EXERCISE GOAL:
Look through the lines below and extract any with the word "oxide".

[Stored data]
---+---

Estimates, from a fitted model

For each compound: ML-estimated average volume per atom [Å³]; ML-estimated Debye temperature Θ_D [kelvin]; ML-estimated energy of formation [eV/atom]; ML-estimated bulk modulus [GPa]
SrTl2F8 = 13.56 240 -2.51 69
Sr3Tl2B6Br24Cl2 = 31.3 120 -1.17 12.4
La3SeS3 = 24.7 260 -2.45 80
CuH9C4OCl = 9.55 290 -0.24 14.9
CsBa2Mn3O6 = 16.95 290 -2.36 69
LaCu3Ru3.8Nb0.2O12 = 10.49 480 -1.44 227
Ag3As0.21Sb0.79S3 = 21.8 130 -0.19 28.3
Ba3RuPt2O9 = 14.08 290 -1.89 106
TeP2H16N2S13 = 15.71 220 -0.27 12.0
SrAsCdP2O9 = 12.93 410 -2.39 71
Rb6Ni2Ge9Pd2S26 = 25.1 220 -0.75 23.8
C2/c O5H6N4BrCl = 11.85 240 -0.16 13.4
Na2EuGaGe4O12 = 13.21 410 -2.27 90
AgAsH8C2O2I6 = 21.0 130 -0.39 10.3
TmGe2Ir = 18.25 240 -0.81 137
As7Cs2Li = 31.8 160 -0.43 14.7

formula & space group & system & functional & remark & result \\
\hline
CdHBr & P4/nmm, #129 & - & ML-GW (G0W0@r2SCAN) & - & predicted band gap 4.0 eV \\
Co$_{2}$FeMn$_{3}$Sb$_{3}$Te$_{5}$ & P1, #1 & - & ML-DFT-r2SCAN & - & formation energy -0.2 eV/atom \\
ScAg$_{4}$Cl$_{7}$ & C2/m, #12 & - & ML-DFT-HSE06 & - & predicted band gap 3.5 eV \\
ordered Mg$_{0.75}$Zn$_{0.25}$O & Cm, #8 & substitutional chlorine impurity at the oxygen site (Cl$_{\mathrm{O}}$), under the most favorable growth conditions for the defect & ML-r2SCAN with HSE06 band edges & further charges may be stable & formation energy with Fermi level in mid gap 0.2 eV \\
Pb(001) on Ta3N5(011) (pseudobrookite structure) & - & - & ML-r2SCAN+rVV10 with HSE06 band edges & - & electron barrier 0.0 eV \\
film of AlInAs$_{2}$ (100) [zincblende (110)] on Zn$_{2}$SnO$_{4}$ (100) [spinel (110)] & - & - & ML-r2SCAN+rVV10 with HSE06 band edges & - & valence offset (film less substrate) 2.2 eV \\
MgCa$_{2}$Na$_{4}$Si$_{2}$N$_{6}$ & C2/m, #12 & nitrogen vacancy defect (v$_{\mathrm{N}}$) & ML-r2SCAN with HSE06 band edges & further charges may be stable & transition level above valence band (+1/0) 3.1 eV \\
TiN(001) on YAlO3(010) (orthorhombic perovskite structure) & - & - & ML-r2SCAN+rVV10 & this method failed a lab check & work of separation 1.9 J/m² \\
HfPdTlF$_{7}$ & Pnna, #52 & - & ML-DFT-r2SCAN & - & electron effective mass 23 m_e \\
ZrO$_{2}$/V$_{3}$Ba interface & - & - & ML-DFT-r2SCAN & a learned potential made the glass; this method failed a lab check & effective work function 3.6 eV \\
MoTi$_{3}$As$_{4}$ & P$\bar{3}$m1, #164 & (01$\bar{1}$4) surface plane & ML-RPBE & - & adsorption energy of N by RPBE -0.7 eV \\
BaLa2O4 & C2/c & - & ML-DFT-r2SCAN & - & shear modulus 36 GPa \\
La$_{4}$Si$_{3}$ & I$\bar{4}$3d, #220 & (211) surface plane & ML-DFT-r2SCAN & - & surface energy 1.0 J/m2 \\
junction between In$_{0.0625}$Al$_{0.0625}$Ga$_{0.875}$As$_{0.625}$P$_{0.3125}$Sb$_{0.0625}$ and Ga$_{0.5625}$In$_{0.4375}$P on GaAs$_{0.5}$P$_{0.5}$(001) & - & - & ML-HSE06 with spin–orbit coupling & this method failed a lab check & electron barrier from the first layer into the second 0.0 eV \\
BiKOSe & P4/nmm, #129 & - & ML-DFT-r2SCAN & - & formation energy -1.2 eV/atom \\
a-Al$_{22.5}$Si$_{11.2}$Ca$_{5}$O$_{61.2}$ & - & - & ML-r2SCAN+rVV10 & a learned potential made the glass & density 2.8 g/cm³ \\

---+---

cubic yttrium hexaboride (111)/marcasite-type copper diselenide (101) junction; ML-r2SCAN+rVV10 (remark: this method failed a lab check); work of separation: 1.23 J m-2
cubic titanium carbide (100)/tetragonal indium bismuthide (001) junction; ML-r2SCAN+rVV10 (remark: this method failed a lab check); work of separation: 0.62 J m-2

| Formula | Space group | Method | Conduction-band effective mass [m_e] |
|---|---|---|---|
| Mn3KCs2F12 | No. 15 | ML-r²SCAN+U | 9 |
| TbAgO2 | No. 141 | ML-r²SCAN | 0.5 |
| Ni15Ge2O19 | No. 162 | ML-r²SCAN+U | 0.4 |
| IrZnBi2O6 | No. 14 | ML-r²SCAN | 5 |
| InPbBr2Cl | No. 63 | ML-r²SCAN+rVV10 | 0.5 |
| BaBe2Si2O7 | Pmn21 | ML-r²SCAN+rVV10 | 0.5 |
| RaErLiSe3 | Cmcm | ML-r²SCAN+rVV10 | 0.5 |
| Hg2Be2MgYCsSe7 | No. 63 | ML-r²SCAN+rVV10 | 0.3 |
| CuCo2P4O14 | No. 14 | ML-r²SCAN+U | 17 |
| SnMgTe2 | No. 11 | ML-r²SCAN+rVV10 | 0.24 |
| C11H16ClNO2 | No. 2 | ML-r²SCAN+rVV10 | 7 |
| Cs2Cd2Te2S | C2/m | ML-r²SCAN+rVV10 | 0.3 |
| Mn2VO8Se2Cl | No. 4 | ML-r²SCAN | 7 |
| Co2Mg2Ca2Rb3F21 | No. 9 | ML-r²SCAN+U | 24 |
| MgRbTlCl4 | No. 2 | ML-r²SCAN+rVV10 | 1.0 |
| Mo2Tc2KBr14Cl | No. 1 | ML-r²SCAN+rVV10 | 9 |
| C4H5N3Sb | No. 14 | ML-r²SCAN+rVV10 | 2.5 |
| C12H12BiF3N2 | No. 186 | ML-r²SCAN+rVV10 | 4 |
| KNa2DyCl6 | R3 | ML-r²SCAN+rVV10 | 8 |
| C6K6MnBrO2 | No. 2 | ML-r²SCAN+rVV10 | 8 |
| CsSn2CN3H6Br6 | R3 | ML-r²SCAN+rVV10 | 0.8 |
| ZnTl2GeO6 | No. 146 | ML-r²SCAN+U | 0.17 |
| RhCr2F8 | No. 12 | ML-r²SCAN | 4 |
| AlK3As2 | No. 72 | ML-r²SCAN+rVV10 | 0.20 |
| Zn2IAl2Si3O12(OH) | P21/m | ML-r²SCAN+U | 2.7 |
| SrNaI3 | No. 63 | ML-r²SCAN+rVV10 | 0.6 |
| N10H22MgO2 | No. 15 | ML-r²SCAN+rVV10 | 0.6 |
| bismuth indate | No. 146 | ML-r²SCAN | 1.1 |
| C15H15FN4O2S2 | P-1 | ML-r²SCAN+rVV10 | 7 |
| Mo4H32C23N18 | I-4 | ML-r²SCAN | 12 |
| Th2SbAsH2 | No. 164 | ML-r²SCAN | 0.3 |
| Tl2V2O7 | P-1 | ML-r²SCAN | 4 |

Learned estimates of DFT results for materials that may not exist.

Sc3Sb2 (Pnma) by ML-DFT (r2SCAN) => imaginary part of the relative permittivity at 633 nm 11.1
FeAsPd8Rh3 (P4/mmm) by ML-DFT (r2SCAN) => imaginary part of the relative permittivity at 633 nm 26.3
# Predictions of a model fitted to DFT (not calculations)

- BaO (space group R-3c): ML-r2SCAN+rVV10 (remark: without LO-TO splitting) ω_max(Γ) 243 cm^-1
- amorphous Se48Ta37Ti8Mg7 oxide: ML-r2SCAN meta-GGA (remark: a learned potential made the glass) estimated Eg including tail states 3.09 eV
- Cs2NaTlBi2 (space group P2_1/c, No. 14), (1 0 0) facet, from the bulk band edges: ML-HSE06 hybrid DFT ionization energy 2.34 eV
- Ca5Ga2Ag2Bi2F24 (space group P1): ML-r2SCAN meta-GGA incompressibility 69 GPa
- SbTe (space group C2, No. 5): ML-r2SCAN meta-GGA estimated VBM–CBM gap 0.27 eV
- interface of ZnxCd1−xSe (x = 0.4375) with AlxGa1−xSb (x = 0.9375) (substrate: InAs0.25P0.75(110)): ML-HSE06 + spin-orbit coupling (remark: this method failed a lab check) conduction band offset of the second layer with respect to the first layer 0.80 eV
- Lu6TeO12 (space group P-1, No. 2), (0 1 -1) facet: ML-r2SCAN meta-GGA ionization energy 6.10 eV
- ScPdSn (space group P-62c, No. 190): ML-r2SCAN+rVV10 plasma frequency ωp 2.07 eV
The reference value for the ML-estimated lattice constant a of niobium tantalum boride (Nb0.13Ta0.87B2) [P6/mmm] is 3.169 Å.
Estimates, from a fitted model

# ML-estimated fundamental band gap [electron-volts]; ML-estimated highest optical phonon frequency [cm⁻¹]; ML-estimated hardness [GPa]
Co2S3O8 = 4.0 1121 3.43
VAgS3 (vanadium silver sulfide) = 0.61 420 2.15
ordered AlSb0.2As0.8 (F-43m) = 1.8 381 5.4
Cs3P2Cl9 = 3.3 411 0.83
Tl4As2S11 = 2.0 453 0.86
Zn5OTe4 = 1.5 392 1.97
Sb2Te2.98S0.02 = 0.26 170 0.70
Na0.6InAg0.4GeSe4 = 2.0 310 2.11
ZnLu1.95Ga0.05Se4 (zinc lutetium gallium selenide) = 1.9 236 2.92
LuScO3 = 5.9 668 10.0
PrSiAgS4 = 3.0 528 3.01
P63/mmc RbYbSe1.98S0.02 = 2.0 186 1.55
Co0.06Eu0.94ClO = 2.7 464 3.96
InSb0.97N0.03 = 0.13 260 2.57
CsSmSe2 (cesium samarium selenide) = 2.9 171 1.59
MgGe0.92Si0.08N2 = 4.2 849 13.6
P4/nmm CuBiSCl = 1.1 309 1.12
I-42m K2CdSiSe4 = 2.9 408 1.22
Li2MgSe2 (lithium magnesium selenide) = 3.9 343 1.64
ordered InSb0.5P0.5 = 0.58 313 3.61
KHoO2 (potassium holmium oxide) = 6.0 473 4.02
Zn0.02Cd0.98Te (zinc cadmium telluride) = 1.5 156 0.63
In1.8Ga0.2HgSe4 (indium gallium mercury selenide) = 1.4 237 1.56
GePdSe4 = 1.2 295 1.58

---+---

ANSWER SPACE:
- amorphous Se48Ta37Ti8Mg7 oxide: ML-r2SCAN meta-GGA (remark: a learned potential made the glass) estimated Eg including tail states 3.09 eV
KHoO2 (potassium holmium oxide) = 6.0 473 4.02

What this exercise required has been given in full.